_What is needed_:
The lines from the start of the records below through the line containing "magnetization 0.50 μ_B/atom" are to be copied exactly, both ends included, with nothing added.

_Recorded data_:

First-principles data

formula  space group  system  method  remark  result
fcc Rh  -  substitutional vanadium, 12.5% V  vdW-DF3-opt2  -  near-Fermi-level density of states (DOS, window half-width ≈ 0.4 eV) 1.103 states/eV per atom
Mg₃Cd₂HgS₆  Cm  neutral sulfur vacancy (site 2 of 6), 36-atom cell  MGGAC  -  computed largest energy gap near the Fermi level 2.810 eV; computed energy of the lowest unoccupied state relative to the highest occupied state 2.810 eV
Ta4Rh  -  (110) film, about 10 Å thick ({310} on the underlying cubic axes), with Nb for the outermost Ta  TASK  -  near-Fermi-level density of states (DOS, window half-width ≈ 0.2 eV) 1.071 states/eV per atom
RhAu₃Cu₄  C2/m  (100) slab, 6.0 Å film  HSE06  doubtful: it includes the strain energy of another functional's geometry  surface energy per unit area 1.40 J m⁻²
Pb4Sb2O  I4mm  -  r²SCAN  -  near-Fermi-level density of states (DOS, window half-width ≈ 0.4 eV) 0.172 states/eV per atom
Cu₃AgPb₂Te₆  P1  -  HSE06  doubtful: it includes the strain energy of another functional's geometry  Cu₂PbTe₃–Ag₂PbTe₃ mixing energy (Imm2 endmembers as reference) 1.799 meV/atom
NiV₂S₄  C2/m  -  HSE06  doubtful: it includes the strain energy of another functional's geometry  formation energy per atom -0.90 eV per atom
Ta₂W₂S₇Se  Cm  antimony dopant on a sulfur site (site 7 of 7), 1 in 21  r2SCAN+D3(BJ)  -  unit-cell parameter a 15.60 Å; lattice parameter b 3.263 Å; lattice parameter c 11.30 Å; ⟨dNN⟩ (dopant site, 3-fold coordination) 2.807 Å; ΔV_atom/V_atom 1.564 %
MnCo₃  P6̄m2  (112̄0) slab, 6.1 Å film  PBEsol  -  mean nearest-neighbour (NN) spacing 2.356 Å; geometric slab thickness excluding atomic radii 5.720 Å; shortest interatomic distance 2.310 Å
Ag₅Cu₄  Fmm2  (010) slab, 5.9 Å film  r2SCAN+SOC  doubtful: it includes the strain energy of another functional's geometry  surface energy per unit area 1.09 J m⁻²
Ag₄Cu  P4/mmm  (110) slab, 6.1 Å film  LDA  -  computed electronic band gap 0.00 eV
BaIr₂B₂  I4/mmm  (101) slab, 3.7 Å film  PBEsol+SOC  -  electron work function 4.37 eV
Cs₆AlSb₃  P2₁/m  (010) slab, 6.4 Å film  PBEsol  -  ionization potential (IP) 1.81 eV
Ga₂Ge₂O₇  P2₁/c  (010) slab, 4.9 Å film  r²SCAN  -  surface energy per unit area 0.85 J m⁻²
IrCo  I41/amd  -  TM  -  net magnetization 0.50 μ_B/atom
La₂GaTe  R3̄m  (112̄0) slab, 4.3 Å film  r²SCAN  -  electron work function 2.92 eV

_Result of this exercise_:
First-principles data

formula  space group  system  method  remark  result
fcc Rh  -  substitutional vanadium, 12.5% V  vdW-DF3-opt2  -  near-Fermi-level density of states (DOS, window half-width ≈ 0.4 eV) 1.103 states/eV per atom
Mg₃Cd₂HgS₆  Cm  neutral sulfur vacancy (site 2 of 6), 36-atom cell  MGGAC  -  computed largest energy gap near the Fermi level 2.810 eV; computed energy of the lowest unoccupied state relative to the highest occupied state 2.810 eV
Ta4Rh  -  (110) film, about 10 Å thick ({310} on the underlying cubic axes), with Nb for the outermost Ta  TASK  -  near-Fermi-level density of states (DOS, window half-width ≈ 0.2 eV) 1.071 states/eV per atom
RhAu₃Cu₄  C2/m  (100) slab, 6.0 Å film  HSE06  doubtful: it includes the strain energy of another functional's geometry  surface energy per unit area 1.40 J m⁻²
Pb4Sb2O  I4mm  -  r²SCAN  -  near-Fermi-level density of states (DOS, window half-width ≈ 0.4 eV) 0.172 states/eV per atom
Cu₃AgPb₂Te₆  P1  -  HSE06  doubtful: it includes the strain energy of another functional's geometry  Cu₂PbTe₃–Ag₂PbTe₃ mixing energy (Imm2 endmembers as reference) 1.799 meV/atom
NiV₂S₄  C2/m  -  HSE06  doubtful: it includes the strain energy of another functional's geometry  formation energy per atom -0.90 eV per atom
Ta₂W₂S₇Se  Cm  antimony dopant on a sulfur site (site 7 of 7), 1 in 21  r2SCAN+D3(BJ)  -  unit-cell parameter a 15.60 Å; lattice parameter b 3.263 Å; lattice parameter c 11.30 Å; ⟨dNN⟩ (dopant site, 3-fold coordination) 2.807 Å; ΔV_atom/V_atom 1.564 %
MnCo₃  P6̄m2  (112̄0) slab, 6.1 Å film  PBEsol  -  mean nearest-neighbour (NN) spacing 2.356 Å; geometric slab thickness excluding atomic radii 5.720 Å; shortest interatomic distance 2.310 Å
Ag₅Cu₄  Fmm2  (010) slab, 5.9 Å film  r2SCAN+SOC  doubtful: it includes the strain energy of another functional's geometry  surface energy per unit area 1.09 J m⁻²
Ag₄Cu  P4/mmm  (110) slab, 6.1 Å film  LDA  -  computed electronic band gap 0.00 eV
BaIr₂B₂  I4/mmm  (101) slab, 3.7 Å film  PBEsol+SOC  -  electron work function 4.37 eV
Cs₆AlSb₃  P2₁/m  (010) slab, 6.4 Å film  PBEsol  -  ionization potential (IP) 1.81 eV
Ga₂Ge₂O₇  P2₁/c  (010) slab, 4.9 Å film  r²SCAN  -  surface energy per unit area 0.85 J m⁻²
IrCo  I41/amd  -  TM  -  net magnetization 0.50 μ_B/atom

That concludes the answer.